Your assignment: Reproduce the whole listing below exactly.

[Opening Records shown section]

Computed values

According to DFT-HSE06, MgS2 (space group Pa-3) (+2% biaxial strain in the (001) plane, other dimensions held) has a computed E_g of 3.59 eV.
According to DFT-HSE06, Sn2YLi (space group I4/mmm) has a near-Fermi-level density of states (DOS, window half-width ≈ 0.2 eV) of 0.259 states/eV per atom and a mean magnitude of the group velocity on the Fermi surface of 7.436 10⁵ m/s.
At the DFT-PBEsol level, ScCuOS (space group P4/nmm) (at 5 GPa) (remark: without LO-TO splitting) shows a highest phonon wavenumber at q = 0 (without LO–TO splitting) of 604 1/cm.
At the DFT-r2SCAN level, SnCdP2 (space group I-42d) (constrained to the ZnSnP2 lattice) shows an average nearest-neighbor distance of 2.443 Å and an average of the 4 shortest interatomic distances from the Cd site of 2.460 Å.
At the DFT-PBEsol level, BaCaAuBi (space group F-43m) shows a B_0 of 41 GPa.
At the DFT-HSE06 level, PdRuSc2 (space group P4/mmm) shows a V/N of 17.0 Å^3/atom.
According to MACE-MPA-0 (machine-learned potential), AuNi2MgN (space group P4/mmm) has a V/N of 12.3 Å^3/atom.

[Closing Records shown section]

Reply to the exercise:
Computed values

According to DFT-HSE06, MgS2 (space group Pa-3) (+2% biaxial strain in the (001) plane, other dimensions held) has a computed E_g of 3.59 eV.
According to DFT-HSE06, Sn2YLi (space group I4/mmm) has a near-Fermi-level density of states (DOS, window half-width ≈ 0.2 eV) of 0.259 states/eV per atom and a mean magnitude of the group velocity on the Fermi surface of 7.436 10⁵ m/s.
At the DFT-PBEsol level, ScCuOS (space group P4/nmm) (at 5 GPa) (remark: without LO-TO splitting) shows a highest phonon wavenumber at q = 0 (without LO–TO splitting) of 604 1/cm.
At the DFT-r2SCAN level, SnCdP2 (space group I-42d) (constrained to the ZnSnP2 lattice) shows an average nearest-neighbor distance of 2.443 Å and an average of the 4 shortest interatomic distances from the Cd site of 2.460 Å.
At the DFT-PBEsol level, BaCaAuBi (space group F-43m) shows a B_0 of 41 GPa.
At the DFT-HSE06 level, PdRuSc2 (space group P4/mmm) shows a V/N of 17.0 Å^3/atom.
According to MACE-MPA-0 (machine-learned potential), AuNi2MgN (space group P4/mmm) has a V/N of 12.3 Å^3/atom.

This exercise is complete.